§ **WHAT IS BEING ASKED**:
Could you find every line in the records below that contains the word "mass" and copy it?
##### EXERCISE DATA
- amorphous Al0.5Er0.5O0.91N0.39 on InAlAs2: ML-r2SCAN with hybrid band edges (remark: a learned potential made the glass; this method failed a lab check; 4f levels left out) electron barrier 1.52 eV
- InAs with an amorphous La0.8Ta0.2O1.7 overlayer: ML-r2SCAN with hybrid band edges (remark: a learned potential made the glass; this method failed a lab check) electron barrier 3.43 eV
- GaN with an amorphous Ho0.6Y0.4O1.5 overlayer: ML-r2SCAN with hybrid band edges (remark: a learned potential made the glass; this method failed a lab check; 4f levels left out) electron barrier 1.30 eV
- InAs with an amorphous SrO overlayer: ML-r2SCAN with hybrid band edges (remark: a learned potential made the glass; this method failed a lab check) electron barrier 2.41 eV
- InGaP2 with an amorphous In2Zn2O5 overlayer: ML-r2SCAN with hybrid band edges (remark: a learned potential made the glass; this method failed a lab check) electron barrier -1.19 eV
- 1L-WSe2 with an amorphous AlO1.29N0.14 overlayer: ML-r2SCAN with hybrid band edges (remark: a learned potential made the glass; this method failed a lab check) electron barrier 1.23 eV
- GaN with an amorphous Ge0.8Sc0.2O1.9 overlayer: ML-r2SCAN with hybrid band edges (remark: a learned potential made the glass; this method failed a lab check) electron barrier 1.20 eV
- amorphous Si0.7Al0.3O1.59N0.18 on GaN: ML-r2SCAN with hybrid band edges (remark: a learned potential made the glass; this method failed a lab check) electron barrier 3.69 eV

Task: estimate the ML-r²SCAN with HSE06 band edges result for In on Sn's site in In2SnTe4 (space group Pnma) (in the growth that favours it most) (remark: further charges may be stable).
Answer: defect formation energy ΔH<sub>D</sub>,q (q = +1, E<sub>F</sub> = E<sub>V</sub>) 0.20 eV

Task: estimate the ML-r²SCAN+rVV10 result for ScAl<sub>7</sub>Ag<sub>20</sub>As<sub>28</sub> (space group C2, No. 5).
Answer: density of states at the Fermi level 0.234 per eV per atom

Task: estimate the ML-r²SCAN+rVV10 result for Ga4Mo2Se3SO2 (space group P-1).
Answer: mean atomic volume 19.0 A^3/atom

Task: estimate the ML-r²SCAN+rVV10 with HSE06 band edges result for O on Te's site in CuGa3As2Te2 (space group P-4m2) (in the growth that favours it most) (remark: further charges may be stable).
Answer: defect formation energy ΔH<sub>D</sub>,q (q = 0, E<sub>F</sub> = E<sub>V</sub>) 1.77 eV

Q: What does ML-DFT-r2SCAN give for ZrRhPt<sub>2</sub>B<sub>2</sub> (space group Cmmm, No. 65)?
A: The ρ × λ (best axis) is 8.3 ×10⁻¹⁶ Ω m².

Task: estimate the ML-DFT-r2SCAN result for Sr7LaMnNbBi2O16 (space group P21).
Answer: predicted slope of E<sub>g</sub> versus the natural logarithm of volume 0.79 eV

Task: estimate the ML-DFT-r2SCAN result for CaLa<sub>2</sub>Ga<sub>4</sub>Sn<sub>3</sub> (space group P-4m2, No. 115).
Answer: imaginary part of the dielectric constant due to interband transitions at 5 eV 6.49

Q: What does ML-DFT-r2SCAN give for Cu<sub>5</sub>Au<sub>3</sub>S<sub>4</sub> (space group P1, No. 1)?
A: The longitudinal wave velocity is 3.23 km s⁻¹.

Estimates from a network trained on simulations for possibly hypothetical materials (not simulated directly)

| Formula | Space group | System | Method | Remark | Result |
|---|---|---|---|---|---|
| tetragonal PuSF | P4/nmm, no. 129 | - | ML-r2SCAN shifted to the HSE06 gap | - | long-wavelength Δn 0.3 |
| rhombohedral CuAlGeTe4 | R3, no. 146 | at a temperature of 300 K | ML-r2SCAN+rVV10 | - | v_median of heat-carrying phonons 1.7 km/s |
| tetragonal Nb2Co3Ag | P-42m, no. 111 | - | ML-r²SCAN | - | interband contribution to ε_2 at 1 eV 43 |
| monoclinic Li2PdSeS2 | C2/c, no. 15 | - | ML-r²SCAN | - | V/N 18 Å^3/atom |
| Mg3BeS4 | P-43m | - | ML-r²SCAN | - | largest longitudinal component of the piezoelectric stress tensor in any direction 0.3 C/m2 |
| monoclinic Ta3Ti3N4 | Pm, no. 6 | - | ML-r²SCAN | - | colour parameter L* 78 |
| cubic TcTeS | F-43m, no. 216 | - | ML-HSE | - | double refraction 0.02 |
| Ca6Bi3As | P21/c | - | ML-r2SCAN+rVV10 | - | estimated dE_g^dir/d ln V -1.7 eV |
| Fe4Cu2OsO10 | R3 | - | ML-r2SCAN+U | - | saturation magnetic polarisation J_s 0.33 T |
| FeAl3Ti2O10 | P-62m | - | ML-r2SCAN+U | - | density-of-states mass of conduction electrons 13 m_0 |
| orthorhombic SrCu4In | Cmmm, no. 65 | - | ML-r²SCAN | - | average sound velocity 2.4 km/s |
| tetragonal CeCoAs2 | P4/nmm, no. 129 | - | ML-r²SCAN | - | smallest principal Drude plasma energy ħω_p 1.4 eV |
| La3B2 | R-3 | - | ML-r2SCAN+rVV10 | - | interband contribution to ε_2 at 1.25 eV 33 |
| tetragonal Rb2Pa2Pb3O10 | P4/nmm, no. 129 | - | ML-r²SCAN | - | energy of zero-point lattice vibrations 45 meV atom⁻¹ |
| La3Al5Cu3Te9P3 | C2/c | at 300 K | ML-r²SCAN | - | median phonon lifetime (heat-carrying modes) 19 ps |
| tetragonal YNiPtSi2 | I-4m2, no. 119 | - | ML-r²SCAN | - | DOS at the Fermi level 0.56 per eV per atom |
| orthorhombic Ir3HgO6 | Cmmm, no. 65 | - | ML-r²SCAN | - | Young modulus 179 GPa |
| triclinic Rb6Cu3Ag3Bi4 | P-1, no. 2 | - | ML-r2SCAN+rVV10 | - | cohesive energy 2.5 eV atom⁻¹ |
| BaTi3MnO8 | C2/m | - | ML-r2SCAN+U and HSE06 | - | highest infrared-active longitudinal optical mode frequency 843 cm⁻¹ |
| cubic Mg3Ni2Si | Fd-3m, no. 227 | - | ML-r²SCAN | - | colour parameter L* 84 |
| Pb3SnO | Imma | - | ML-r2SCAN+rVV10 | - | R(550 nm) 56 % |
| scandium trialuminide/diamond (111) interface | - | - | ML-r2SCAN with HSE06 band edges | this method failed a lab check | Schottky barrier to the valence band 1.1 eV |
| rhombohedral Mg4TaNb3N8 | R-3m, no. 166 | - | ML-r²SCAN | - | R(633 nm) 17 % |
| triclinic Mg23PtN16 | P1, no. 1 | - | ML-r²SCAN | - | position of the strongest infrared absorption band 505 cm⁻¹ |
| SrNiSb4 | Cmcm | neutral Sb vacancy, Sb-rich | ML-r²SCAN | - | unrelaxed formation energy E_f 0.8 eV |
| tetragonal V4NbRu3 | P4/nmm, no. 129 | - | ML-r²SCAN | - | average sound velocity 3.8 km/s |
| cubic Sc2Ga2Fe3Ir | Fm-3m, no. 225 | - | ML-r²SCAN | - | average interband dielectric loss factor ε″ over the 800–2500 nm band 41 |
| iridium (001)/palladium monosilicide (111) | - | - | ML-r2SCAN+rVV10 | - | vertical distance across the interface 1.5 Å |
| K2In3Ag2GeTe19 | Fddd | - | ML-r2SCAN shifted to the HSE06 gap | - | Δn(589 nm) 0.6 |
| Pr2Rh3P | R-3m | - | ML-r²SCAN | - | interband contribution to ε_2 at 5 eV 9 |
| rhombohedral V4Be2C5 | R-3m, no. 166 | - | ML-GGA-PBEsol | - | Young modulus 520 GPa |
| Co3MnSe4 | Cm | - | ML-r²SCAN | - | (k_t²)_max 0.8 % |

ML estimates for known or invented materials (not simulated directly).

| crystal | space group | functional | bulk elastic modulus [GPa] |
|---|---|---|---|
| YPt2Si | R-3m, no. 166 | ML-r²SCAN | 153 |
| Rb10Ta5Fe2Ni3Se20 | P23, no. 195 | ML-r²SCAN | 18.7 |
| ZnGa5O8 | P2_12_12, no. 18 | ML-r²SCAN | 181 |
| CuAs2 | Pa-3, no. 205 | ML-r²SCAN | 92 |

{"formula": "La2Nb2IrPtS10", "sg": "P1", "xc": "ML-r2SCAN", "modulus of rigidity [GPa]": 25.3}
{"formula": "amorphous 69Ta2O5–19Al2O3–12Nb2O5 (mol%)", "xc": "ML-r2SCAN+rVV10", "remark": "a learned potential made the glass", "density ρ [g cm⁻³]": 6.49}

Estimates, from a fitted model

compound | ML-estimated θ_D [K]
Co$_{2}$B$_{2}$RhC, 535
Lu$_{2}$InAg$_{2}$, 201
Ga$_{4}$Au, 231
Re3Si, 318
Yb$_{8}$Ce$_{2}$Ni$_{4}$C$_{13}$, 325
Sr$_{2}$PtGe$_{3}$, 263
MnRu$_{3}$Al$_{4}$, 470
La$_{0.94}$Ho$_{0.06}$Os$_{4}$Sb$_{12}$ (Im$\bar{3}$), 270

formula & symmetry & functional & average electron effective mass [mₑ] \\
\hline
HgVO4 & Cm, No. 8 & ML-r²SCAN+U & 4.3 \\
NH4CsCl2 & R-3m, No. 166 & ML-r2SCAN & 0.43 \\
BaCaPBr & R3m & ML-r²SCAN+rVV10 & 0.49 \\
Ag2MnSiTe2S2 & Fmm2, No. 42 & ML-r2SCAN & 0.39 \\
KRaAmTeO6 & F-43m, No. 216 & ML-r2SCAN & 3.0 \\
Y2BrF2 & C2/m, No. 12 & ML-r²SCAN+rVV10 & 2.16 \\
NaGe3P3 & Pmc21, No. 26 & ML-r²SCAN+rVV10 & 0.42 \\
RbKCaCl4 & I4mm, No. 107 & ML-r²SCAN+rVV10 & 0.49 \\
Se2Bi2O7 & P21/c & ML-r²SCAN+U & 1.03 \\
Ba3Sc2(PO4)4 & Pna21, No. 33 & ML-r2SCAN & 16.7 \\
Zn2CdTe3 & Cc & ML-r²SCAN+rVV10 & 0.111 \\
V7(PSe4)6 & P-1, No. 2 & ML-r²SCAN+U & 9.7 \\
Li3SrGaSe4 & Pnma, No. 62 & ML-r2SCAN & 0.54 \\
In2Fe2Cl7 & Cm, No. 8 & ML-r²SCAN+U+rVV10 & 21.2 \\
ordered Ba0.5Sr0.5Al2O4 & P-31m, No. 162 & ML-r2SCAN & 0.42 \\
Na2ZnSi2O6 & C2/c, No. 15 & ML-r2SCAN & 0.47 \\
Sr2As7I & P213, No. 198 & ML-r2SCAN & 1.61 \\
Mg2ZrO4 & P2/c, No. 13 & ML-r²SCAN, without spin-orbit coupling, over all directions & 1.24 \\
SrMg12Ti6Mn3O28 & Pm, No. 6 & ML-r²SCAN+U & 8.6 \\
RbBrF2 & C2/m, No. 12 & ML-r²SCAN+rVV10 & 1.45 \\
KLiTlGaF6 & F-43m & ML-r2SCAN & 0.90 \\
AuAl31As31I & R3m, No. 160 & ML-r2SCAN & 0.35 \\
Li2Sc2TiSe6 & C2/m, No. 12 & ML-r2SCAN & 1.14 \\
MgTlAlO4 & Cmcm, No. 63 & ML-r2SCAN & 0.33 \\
##########
§ **ANSWER BELOW**:
| FeAl3Ti2O10 | P-62m | - | ML-r2SCAN+U | - | density-of-states mass of conduction electrons 13 m_0 |
formula & symmetry & functional & average electron effective mass [mₑ] \\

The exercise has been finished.